Repeat only the stretch of lines below that runs from the line with "Q: What does DD-RSH-CAM +" through the line with "Task: estimate the DD-RSH-CAM", unaltered.
RECORDED DATA: Begin
Task: estimate the HISS result for Se on the Si site (Se_Si) in zinc-blende Si0.5Ge0.5 (alloy with ordered site occupancy, spin-only moment 1 μ_B at charge state +1, 0 μ_B at charge state 0) (remark: this method missed its lab check).
Answer: (1+/0) defect level above the top of the valence band 1.04 eV and (1+/0) defect level below the bottom of the conduction band 0.31 eV

Q: What does DD-RSH-CAM + a hydrogenic model with r²SCAN's band mass give for P on In's site in wurtzite InN in P63mc (remark: an unsure finite-size correction; this method missed its lab check)?
A: The (2+/1+) defect level above the top of the valence band is 0.66 eV, the (2+/1+) defect level below the bottom of the conduction band is 0.02 eV, the (1+/0) defect level above the top of the valence band is 0.68 eV and the (1+/0) defect level below the bottom of the conduction band is 0.00 eV.

Task: estimate the DD-RSH-CAM result for C in an interstitial position (C_i) in Y3Al5O12 garnet (remark: a lower state may be missing; the host's gap may be too wide; this method missed its lab check).
Answer: (4+/2+) defect level above the top of the valence band 4.16 eV, (4+/2+) defect level below the bottom of the conduction band 3.93 eV, (2+/1+) defect level above the top of the valence band 4.74 eV, (2+/1+) defect level below the bottom of the conduction band 3.35 eV, (1+/0) defect level above the top of the valence band 5.32 eV and (1+/0) defect level below the bottom of the conduction band 2.77 eV

Task: estimate the r2SCAN meta-GGA result for an extra Zn atom in amorphous Al2SiO5 (mean over cells' lowest sites) (remark: not checked against measurements; a learned potential made the glass).
Answer: (2+/0) defect level above the top of the valence band 2.79 eV

Task: estimate the DD-r²SCAN result for Na on Hf's site in monoclinic HfO2 in P21/c (net spin 1 μB at charge 0 and 0 μB at charge -1, in a metastable form at charge -1).
Answer: (0/1-) defect level above the top of the valence band 1.98 eV and (0/1-) defect level below the bottom of the conduction band 4.60 eV

Q: What does DD-RSH-CAM give for Gd on the Al site (Gd_Al) in sapphire (Al2O3) (remark: the host's gap may be too wide; the carriers may be the host's own; 4f levels left out)?
A: The (0/2-) defect level above the top of the valence band is 9.56 eV and the (0/2-) defect level below the bottom of the conduction band is 0.42 eV.

Task: estimate the HSE06 + a hydrogenic model with r²SCAN's band mass result for Li on the Ge site (Li_Ge) in rhombohedral GeTe (remark: spin-orbit coupling matters here, and is left out; this method missed its lab check).
Answer: (0/1-) defect level above the top of the valence band 0.00 eV and (0/1-) defect level below the bottom of the conduction band 0.73 eV

Q: What does HSE06 hybrid DFT give for H on the O site (H_O) in cubic Y2O3 in No. 206 (remark: the host's gap may be too narrow; this method missed its lab check)?
A: The (1+/1-) defect level above the top of the valence band is 4.92 eV and the (1+/1-) defect level below the bottom of the conduction band is 0.73 eV.

Q: What does r²SCAN with HSE06 band edges + a polaron self-interaction correction give for F on the O site (F_O) in ZrO2 in No. 29 (substitutional site 4a, first coordination shell 3 × Zr and 1 × O, average site-to-neighbour distance 2.23 Å) (remark: the host's gap may be too narrow; this method missed its lab check)?
A: The (1+/0) defect level above the top of the valence band is 4.92 eV and the (1+/0) defect level below the bottom of the conduction band is 0.58 eV.

Q: What does r2SCAN meta-GGA give for interstitial Ni in wurtzite GaN in P63mc (in its lowest form at each charge) (remark: not checked against measurements)?
A: The (1+/0) defect level above the top of the valence band is 1.47 eV, the linear pressure coefficient of ε(+1/0) − E_VBM is 7 meV/GPa and the pressure coefficient of EC − ε(+1/0) is 29 meV/GPa.

Task: estimate the r2SCAN meta-GGA result for interstitial Zr in diamond cubic Si in Fd-3m (in its lowest form at each charge) (remark: the spin is unsure).
Answer: (1+/0) defect level above the top of the valence band 0.56 eV, linear pressure coefficient of ε(+1/0) − E_VBM -17 meV/GPa and pressure coefficient of EC − ε(+1/0) -1 meV/GPa
As measured, Si (Fd-3m) has a defect level below the conduction band of 0.42 eV (single crystal, for Zr, donor, interstitial, DLTS).

Task: estimate the HSE06 hybrid DFT result for Co interstitial inside the layer of free-standing monolayer 2H-MoTe2 (remark: such values missed their lab check).
Answer: (0/1-) defect level above the top of the valence band 1.31 eV, (0/1-) defect level below the bottom of the conduction band 0.26 eV and vacuum-aligned ε(0/-1) -3.90 eV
RECORDED DATA: End
SOLUTION BELOW –
Q: What does DD-RSH-CAM + a hydrogenic model with r²SCAN's band mass give for P on In's site in wurtzite InN in P63mc (remark: an unsure finite-size correction; this method missed its lab check)?
A: The (2+/1+) defect level above the top of the valence band is 0.66 eV, the (2+/1+) defect level below the bottom of the conduction band is 0.02 eV, the (1+/0) defect level above the top of the valence band is 0.68 eV and the (1+/0) defect level below the bottom of the conduction band is 0.00 eV.

Task: estimate the DD-RSH-CAM result for C in an interstitial position (C_i) in Y3Al5O12 garnet (remark: a lower state may be missing; the host's gap may be too wide; this method missed its lab check).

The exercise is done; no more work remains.